→ **Exercise brief**
Which lines below include the string "OMAD"? Please show each one.

=-=-=-=-=

We ran r²SCAN on a sheet of ordered ZrS1.5Se0.5 (-0.8% biaxial strain in its plane) and found that its strain energy is 1.931 meV/atom and its mean in-plane 2D stress (positive = tensile) is -0.989 N/m.

When AlGa5In2P8 (P3m1, no. 156) (+3% uniaxial strain along [1-100], other dimensions held) is calculated with GFN1-xTB (tight binding), the strain energy is 7.335 meV/atom and the longitudinal stress in uniaxial tension (+) or compression (−) is 3.319 GPa.

We ran MACE-MPA-0 (machine-learned potential) on MnFeCoNi (Pmm2) (+1.6% uniaxial strain along [100]) and found that its strain energy is 0.916 meV/atom and its longitudinal stress in uniaxial tension (+) or compression (−) is 1.456 GPa.

When GeSi2O6 (C222, no. 21) (-2% biaxial strain in the (100) plane) is calculated with rigid-ion Morse (force field), the strain energy is 7.055 meV/atom and the half-trace of the in-plane stress tensor (compression negative) is -3.773 GPa.

When Zn2GeSiN4 (Pc, no. 7) (-1.5% uniaxial strain along [001]) is calculated with PET-OMat-S (machine-learned potential), the strain energy is 1.924 meV/atom and the longitudinal stress in uniaxial tension (+) or compression (−) is -3.669 GPa.

When W2MoO9 (Cmmm) (-1.6% biaxial strain in the (001) plane) is calculated with PET-OMAD-S (machine-learned potential), the strain energy is 10.99 meV/atom and the half-trace of the in-plane stress tensor (compression negative) is -7.539 GPa.

We ran LDA on WSeTe (P6_3mc, no. 186) (-2.25% biaxial strain in the (0001) plane) and found that its strain energy is 15.09 meV/atom and its half-trace of the in-plane stress tensor (compression negative) is -5.141 GPa.

When a sheet of HfSeO (+1% biaxial strain in its plane) is calculated with PBE, the strain energy is 3.179 meV/atom and the mean in-plane 2D stress (positive = tensile) is 1.462 N/m.

When CaSrSTe (R3m, no. 160) (+2% uniaxial strain along [0001], other dimensions held) is calculated with MACE-MPA-0 (machine-learned potential), the strain energy is 2.425 meV/atom and the longitudinal stress in uniaxial tension (+) or compression (−) is 1.280 GPa.

When a sheet of ordered W0.5Mo0.5O3 (-0.8% biaxial strain in its plane) is calculated with PET-MAD-S 1.6 (machine-learned potential), the strain energy is 1.403 meV/atom and the mean in-plane 2D stress (positive = tensile) is -1.634 N/m.

When AlIn2PAs2 (Imm2, no. 44) (+1.5% shear strain between [010] and [001]) is calculated with rev-vdW-DF2, the strain energy is 0.750 meV/atom and the stress in shear is 0.611 GPa.

When TiZrHfN3 (P3m1, no. 156) (+2.4% uniaxial strain along [11-20], other dimensions held) is calculated with PET-OMat-S (machine-learned potential), the strain energy is 7.962 meV/atom and the longitudinal stress in uniaxial tension (+) or compression (−) is 9.293 GPa.

We ran PW91 on Nb2ZrHfO8 (Pmm2, no. 25) (-0.5% biaxial strain in the (001) plane) and found that its strain energy is 0.873 meV/atom and its half-trace of the in-plane stress tensor (compression negative) is -2.723 GPa.

When hexagonal chromium disilicide (+3% uniaxial strain along [0001], other dimensions held) is calculated with SevenNet-0 (machine-learned potential), the strain energy is 8.288 meV/atom and the longitudinal stress in uniaxial tension (+) or compression (−) is 6.952 GPa.

When AgAuTe (Cmcm) (-3% uniaxial strain along [001]) is calculated with PBEsol, the strain energy is 1.681 meV/atom and the longitudinal stress in uniaxial tension (+) or compression (−) is -0.738 GPa.

We ran PBEsol on In3NP2 (Pm, no. 6) (-2.4% biaxial strain in the (001) plane) and found that its strain energy is 13.01 meV/atom and its half-trace of the in-plane stress tensor (compression negative) is -4.029 GPa.

When AlGa2In2Sb5 (R3m, no. 160) (+1.5% biaxial strain in the (0001) plane, other dimensions held) is calculated with MACE-MPA-0+D3(BJ) (machine-learned potential), the strain energy is 5.024 meV/atom and the half-trace of the in-plane stress tensor (compression negative) is 1.669 GPa.

When beta-lithium aluminide (Fd-3m, no. 227) (+3% uniaxial strain along [001], other dimensions held) is calculated with PET-OMAD-S (machine-learned potential), the strain energy is 2.798 meV/atom and the longitudinal stress in uniaxial tension (+) or compression (−) is 1.837 GPa.

When Hg2Zn3SeTe4 (Imm2) (+3% biaxial strain in the (001) plane, other dimensions held) is calculated with PBE (remark: doubtful), the strain energy is 15.40 meV/atom.

When yttrium niobate (P2_1/c, no. 14) (-1% biaxial strain in the (100) plane) is calculated with PET-OMAD-S (machine-learned potential), the strain energy is 2.397 meV/atom and the half-trace of the in-plane stress tensor (compression negative) is -2.974 GPa.

When ZrTiN2 (P4/mmm) (+1% biaxial strain in the (110) plane) is calculated with SevenNet-l3i5 (machine-learned potential), the strain energy is 3.919 meV/atom and the half-trace of the in-plane stress tensor (compression negative) is 5.547 GPa.

When Ga6PAs2Sb3 (Pm, no. 6) (-0.75% uniaxial strain along [001]) is calculated with PET-MAD-S 1.6 (machine-learned potential), the strain energy is 0.433 meV/atom and the longitudinal stress in uniaxial tension (+) or compression (−) is -0.741 GPa.

We ran MACE-MPA-0 (machine-learned potential) on Sn2Si3Ge5 (I-4m2) (+2.4% biaxial strain in the (001) plane, other dimensions held) and found that its strain energy is 10.56 meV/atom and its half-trace of the in-plane stress tensor (compression negative) is 2.677 GPa.

We ran MACE-MPA-0+D3(BJ) (machine-learned potential) on cubic perovskite barium titanium oxide (-2% biaxial strain in the (111) plane) and found that its strain energy is 13.19 meV/atom and its half-trace of the in-plane stress tensor (compression negative) is -8.492 GPa.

=-=-=-=-=

→ **Response to the task**
When W2MoO9 (Cmmm) (-1.6% biaxial strain in the (001) plane) is calculated with PET-OMAD-S (machine-learned potential), the strain energy is 10.99 meV/atom and the half-trace of the in-plane stress tensor (compression negative) is -7.539 GPa.
When beta-lithium aluminide (Fd-3m, no. 227) (+3% uniaxial strain along [001], other dimensions held) is calculated with PET-OMAD-S (machine-learned potential), the strain energy is 2.798 meV/atom and the longitudinal stress in uniaxial tension (+) or compression (−) is 1.837 GPa.
When yttrium niobate (P2_1/c, no. 14) (-1% biaxial strain in the (100) plane) is calculated with PET-OMAD-S (machine-learned potential), the strain energy is 2.397 meV/atom and the half-trace of the in-plane stress tensor (compression negative) is -2.974 GPa.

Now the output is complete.